[Problem to work on]
Repeat exactly the lines from the start of the material below up to and including the "E_sub 2.8 eV" line.

= = = =

* Cu2HfS2Se (C2/m), (001) surface, 6.6 Å film: r²SCAN+rVV10 (remark: doubtful: it includes the strain energy of another functional's geometry) surface energy per unit area 0.6 J m⁻²
* CaNiAl (Pbcm), (010) surface, 7.5 Å film: vdW-DF2 (remark: doubtful: it includes the strain energy of another functional's geometry) surface energy per unit area 1.0 J m⁻²
* Au6AgIn3 (P21/m): DFT (r2SCAN) cell volume per atom 20 Å3/atom
* Mg2InPN4 (Pmn21, #31), Hg replacing In (Hg_{In}), 1 in 8: PBEsol+D3 (remark: doubtful: it includes the strain energy of another functional's geometry) substitution energy E_sub 2.8 eV
* La5Si3O (P63/mcm, #193), Cl replacing O (Cl_{O}), 1 in 4: DFT (r2SCAN) a-axis lattice constant 8.965 Å, lattice constant c 6.851 Å, average distance from the dopant site to its 6 nearest neighbors 2.943 Å, lattice volume change on a per-atom basis 2.306 %
* RuPt (R-3m, #166), neutral Ru vacancy (V_{Ru}), 32-atom cell: DFT (PBEsol) density of states within about 0.4 eV of the Fermi energy 1.275 states/eV per atom
* YB4 (P4/mbm, #127), (101)-oriented surface, 6.9 Å film: TM work function Φ 4.1 eV [expt.: YB4 (phase not stated): work function 3.2 eV (1530 to 1890 K, Richardson value, powder cathode on Ta after conditioning, thermionic emission)]
* IrRh2NiAl4 (R-3m, #166), neutral antisite Ni on the Ir sublattice (Ni_{Ir}), 32-atom cell, from the pure elements: DFT-LDA (remark: doubtful: it includes the strain energy of another functional's geometry) defect formation enthalpy ΔHf 0.9 eV
* W3MoS7Te (P3m1, #156), Se replacing Te (Se_{Te}), 1 in 4: r²SCAN+rVV10 calculated largest spacing between adjacent energy levels near the Fermi level 0.510 eV, calculated energy of the lowest unoccupied state relative to the highest occupied state 0.510 eV
* KV3Sb5 (P6/mmm, #191): r²SCAN+rVV10 density of states within about 0.4 eV of the Fermi energy 0.568 states/eV per atom
* Mg6Cd15SbTe20 (Cm): hybrid DFT (HSE06) calculated energy of the lowest unoccupied state relative to the highest occupied state 0.000 eV
* Y3UBi4 (Pm-3m, #221): DFT-LDA compression modulus 67 GPa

= = = =

[Output below]
* Cu2HfS2Se (C2/m), (001) surface, 6.6 Å film: r²SCAN+rVV10 (remark: doubtful: it includes the strain energy of another functional's geometry) surface energy per unit area 0.6 J m⁻²
* CaNiAl (Pbcm), (010) surface, 7.5 Å film: vdW-DF2 (remark: doubtful: it includes the strain energy of another functional's geometry) surface energy per unit area 1.0 J m⁻²
* Au6AgIn3 (P21/m): DFT (r2SCAN) cell volume per atom 20 Å3/atom
* Mg2InPN4 (Pmn21, #31), Hg replacing In (Hg_{In}), 1 in 8: PBEsol+D3 (remark: doubtful: it includes the strain energy of another functional's geometry) substitution energy E_sub 2.8 eV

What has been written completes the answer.